Brief: Transcribe each entry so that nothing differs from the original.

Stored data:
——
First-principles data

compound, method, remark, result
"a single Cu adatom at a close-packed step, with Ge in every second site of its edge, of Cu(100)", transition-state theory on RPBE with r2SCAN+rVV10's prefactor, "the same calculation in r2SCAN+rVV10 missed its lab check on barriers; the added element's arrangement is assumed; the prefactor is assumed, and may be tenfold off", single-path rate of adatom descent at the step via atomic exchange at 25 °C 5.2e+07 s⁻¹; single-path rate of adatom descent at the step via atomic exchange at 100 °C 4.9e+08 s⁻¹; single-path rate of adatom descent at the step via atomic exchange at 250 °C 6.3e+09 s⁻¹; single-path rate of adatom descent at the step via atomic exchange at 400 °C 2.6e+10 s⁻¹
adsorbed W monomer at a type-B step (triangular microfacet) on Rh(111), transition-state theory on RPBE with PBEsol's prefactor, "the same calculation in r2SCAN+rVV10 missed its lab check on barriers; the adatom is metastable, as it's lower once it enters or rearranges the surface; the prefactor is assumed, and may be tenfold off", single-path rate of adatom descent at the step via atomic exchange at 25 °C 1.2e+11 s⁻¹
lone molybdenum adatom at a close-packed step on Mo(110) whose edge has tungsten in every second site, transition-state theory on PBEsol with r2SCAN+rVV10's prefactor, "the same calculation in r2SCAN+rVV10 missed its lab check on barriers; the added element's arrangement is assumed; the prefactor is assumed, and may be tenfold off", single-path rate of adatom descent at the step via atomic exchange at 25 °C 1.0 s⁻¹; single-path rate of adatom descent at the step via atomic exchange at 100 °C 300 s⁻¹; single-path rate of adatom descent at the step via atomic exchange at 250 °C 200000 s⁻¹; single-path rate of adatom descent at the step via atomic exchange at 400 °C 7.2e+06 s⁻¹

Calculated properties

At the r2SCAN+rVV10 level, rhombohedral TbRbS2 [R-3m] shows a shear modulus G of 30.4 GPa, a tensile modulus of 75.6 GPa, a Poisson's ratio ν of 0.24, a mass density of 4.72 g/cm3, a bulk modulus of 48.9 GPa and a universal anisotropy of 0.61.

First-principles data

1. CuGe10MoTe8Se4 (P3m1): r2SCAN+rVV10 G-modulus 24 GPa, tensile modulus 61 GPa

## Ba2AlNbO6 in P4/mmm
PW91 results
remark: doubtful: the gap is so narrow that the bands may be inverted
electron effective mass: 0.40 m0

## orthorhombic Na2O6Si2Zn in Fdd2, uniaxial [010] strain of +2.25%, laterally clamped
PET-OMat-S+D3(BJ) (machine-learned potential) results
elastic strain energy: 2.187 meV atom⁻¹
uniaxial stress σ (positive in tension): 2.349 GPa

First-principles data

At the MACE-MPA-0 (machine-learned potential) level, GaB3Sb4 [P-43m, #215] shows a formation energy from the elements of 0.33 eV/atom.
At the RPBE level, a 2D form of W2MoTe6 (remark: doubtful: it includes the strain energy of another functional's geometry) shows an E_mix (reference: MoTe2 and WTe2 sheets of the same type) of -1.291 meV/atom.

First-principles data

* AgCd2AlTe4 in No. 38: MACE-MPA-0 (machine-learned potential) shear modulus (Hill average) 11.59 GPa, Young's modulus (Hill average) 31.34 GPa, highest zone-centre vibration of the computed cell 287.3 cm⁻¹, energy relative to the Pmm2 order -13.99 meV/atom, Poisson's ratio (Hill average) 0.352, longitudinal speed of sound in a polycrystal 3.113 km/s
* CsAgF2 in No. 123: PBE shear modulus (Hill average) 10.62 GPa, Young's modulus (Hill average) 28.53 GPa, elastic constant C11 42.39 GPa, elastic constant C12 28.17 GPa, elastic constant C13 18.15 GPa
* Li4AgI5 in R-3m: PET-MAD-S 1.6 (machine-learned potential) shear modulus (Hill average) 14.60 GPa, Young's modulus (Hill average) 36.37 GPa, elastic constant C11 43.69 GPa, elastic constant C12 13.71 GPa, elastic constant C13 13.49 GPa, elastic constant C33 45.11 GPa
* Ti4InAlC2 in P-6m2: PET-OMAD-S (machine-learned potential) shear modulus (Hill average) 93.15 GPa, Young's modulus (Hill average) 225.5 GPa, elastic constant C11 269.0 GPa, elastic constant C12 72.91 GPa, elastic constant C13 61.81 GPa, elastic constant C33 240.2 GPa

Y3Ag3Ga8 (Immm), crystal structure from r²SCAN, cell edges a, b, c in order of increasing length / HSE / G/A (ballistic) across (111) 0.234 ×10¹⁵ S/m²
the gas-phase dissociation SnF2(OH)⁺ → SnF2⁺ + OH / ωB97M-V//ωB97X-D3(BJ) (remark: not checked against measurements) / ΔE of dissociation at 0 K 3.23 eV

Task: estimate the SevenNet-l3i5+D3(BJ) (machine-learned potential) result for CdZnMg4O6 in Pm, no. 6.
Answer: cell volume per atom 10.2 Å³ per atom

Q: What does HSE06 give for a neutral interstitial H atom in Zn6Au6Ca in P6/mmm, no. 191 (39-atom supercell, elemental reference states) (remark: doubtful: it includes the strain energy of another functional's geometry)?
A: The ΔE_f is 0.68 eV.

Q: What does r2SCAN give for a neutral Zn vacancy (12-fold site) in Zn5YMg7 in Cm, no. 8 (periodic cell with 26 atoms)?
A: The mean outward relaxation of the nearest neighbours around the defect is -0.001 Å and the maximum host-atom displacement is 0.160 Å.

Task: estimate the r2SCAN+SOC result for a (10-11) slab of Ir2Sc4Si in R-3m, no. 166 (d_slab = 15.4 Å).
Answer: density of states within about 0.2 eV of the Fermi energy 0.589 states/eV per atom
——
Output of the task:
First-principles data

compound, method, remark, result
"a single Cu adatom at a close-packed step, with Ge in every second site of its edge, of Cu(100)", transition-state theory on RPBE with r2SCAN+rVV10's prefactor, "the same calculation in r2SCAN+rVV10 missed its lab check on barriers; the added element's arrangement is assumed; the prefactor is assumed, and may be tenfold off", single-path rate of adatom descent at the step via atomic exchange at 25 °C 5.2e+07 s⁻¹; single-path rate of adatom descent at the step via atomic exchange at 100 °C 4.9e+08 s⁻¹; single-path rate of adatom descent at the step via atomic exchange at 250 °C 6.3e+09 s⁻¹; single-path rate of adatom descent at the step via atomic exchange at 400 °C 2.6e+10 s⁻¹
adsorbed W monomer at a type-B step (triangular microfacet) on Rh(111), transition-state theory on RPBE with PBEsol's prefactor, "the same calculation in r2SCAN+rVV10 missed its lab check on barriers; the adatom is metastable, as it's lower once it enters or rearranges the surface; the prefactor is assumed, and may be tenfold off", single-path rate of adatom descent at the step via atomic exchange at 25 °C 1.2e+11 s⁻¹
lone molybdenum adatom at a close-packed step on Mo(110) whose edge has tungsten in every second site, transition-state theory on PBEsol with r2SCAN+rVV10's prefactor, "the same calculation in r2SCAN+rVV10 missed its lab check on barriers; the added element's arrangement is assumed; the prefactor is assumed, and may be tenfold off", single-path rate of adatom descent at the step via atomic exchange at 25 °C 1.0 s⁻¹; single-path rate of adatom descent at the step via atomic exchange at 100 °C 300 s⁻¹; single-path rate of adatom descent at the step via atomic exchange at 250 °C 200000 s⁻¹; single-path rate of adatom descent at the step via atomic exchange at 400 °C 7.2e+06 s⁻¹

Calculated properties

At the r2SCAN+rVV10 level, rhombohedral TbRbS2 [R-3m] shows a shear modulus G of 30.4 GPa, a tensile modulus of 75.6 GPa, a Poisson's ratio ν of 0.24, a mass density of 4.72 g/cm3, a bulk modulus of 48.9 GPa and a universal anisotropy of 0.61.

First-principles data

1. CuGe10MoTe8Se4 (P3m1): r2SCAN+rVV10 G-modulus 24 GPa, tensile modulus 61 GPa

## Ba2AlNbO6 in P4/mmm
PW91 results
remark: doubtful: the gap is so narrow that the bands may be inverted
electron effective mass: 0.40 m0

## orthorhombic Na2O6Si2Zn in Fdd2, uniaxial [010] strain of +2.25%, laterally clamped
PET-OMat-S+D3(BJ) (machine-learned potential) results
elastic strain energy: 2.187 meV atom⁻¹
uniaxial stress σ (positive in tension): 2.349 GPa

First-principles data

At the MACE-MPA-0 (machine-learned potential) level, GaB3Sb4 [P-43m, #215] shows a formation energy from the elements of 0.33 eV/atom.
At the RPBE level, a 2D form of W2MoTe6 (remark: doubtful: it includes the strain energy of another functional's geometry) shows an E_mix (reference: MoTe2 and WTe2 sheets of the same type) of -1.291 meV/atom.

First-principles data

* AgCd2AlTe4 in No. 38: MACE-MPA-0 (machine-learned potential) shear modulus (Hill average) 11.59 GPa, Young's modulus (Hill average) 31.34 GPa, highest zone-centre vibration of the computed cell 287.3 cm⁻¹, energy relative to the Pmm2 order -13.99 meV/atom, Poisson's ratio (Hill average) 0.352, longitudinal speed of sound in a polycrystal 3.113 km/s
* CsAgF2 in No. 123: PBE shear modulus (Hill average) 10.62 GPa, Young's modulus (Hill average) 28.53 GPa, elastic constant C11 42.39 GPa, elastic constant C12 28.17 GPa, elastic constant C13 18.15 GPa
* Li4AgI5 in R-3m: PET-MAD-S 1.6 (machine-learned potential) shear modulus (Hill average) 14.60 GPa, Young's modulus (Hill average) 36.37 GPa, elastic constant C11 43.69 GPa, elastic constant C12 13.71 GPa, elastic constant C13 13.49 GPa, elastic constant C33 45.11 GPa
* Ti4InAlC2 in P-6m2: PET-OMAD-S (machine-learned potential) shear modulus (Hill average) 93.15 GPa, Young's modulus (Hill average) 225.5 GPa, elastic constant C11 269.0 GPa, elastic constant C12 72.91 GPa, elastic constant C13 61.81 GPa, elastic constant C33 240.2 GPa

Y3Ag3Ga8 (Immm), crystal structure from r²SCAN, cell edges a, b, c in order of increasing length / HSE / G/A (ballistic) across (111) 0.234 ×10¹⁵ S/m²
the gas-phase dissociation SnF2(OH)⁺ → SnF2⁺ + OH / ωB97M-V//ωB97X-D3(BJ) (remark: not checked against measurements) / ΔE of dissociation at 0 K 3.23 eV

Task: estimate the SevenNet-l3i5+D3(BJ) (machine-learned potential) result for CdZnMg4O6 in Pm, no. 6.
Answer: cell volume per atom 10.2 Å³ per atom

Q: What does HSE06 give for a neutral interstitial H atom in Zn6Au6Ca in P6/mmm, no. 191 (39-atom supercell, elemental reference states) (remark: doubtful: it includes the strain energy of another functional's geometry)?
A: The ΔE_f is 0.68 eV.

Q: What does r2SCAN give for a neutral Zn vacancy (12-fold site) in Zn5YMg7 in Cm, no. 8 (periodic cell with 26 atoms)?
A: The mean outward relaxation of the nearest neighbours around the defect is -0.001 Å and the maximum host-atom displacement is 0.160 Å.

Task: estimate the r2SCAN+SOC result for a (10-11) slab of Ir2Sc4Si in R-3m, no. 166 (d_slab = 15.4 Å).
Answer: density of states within about 0.2 eV of the Fermi energy 0.589 states/eV per atom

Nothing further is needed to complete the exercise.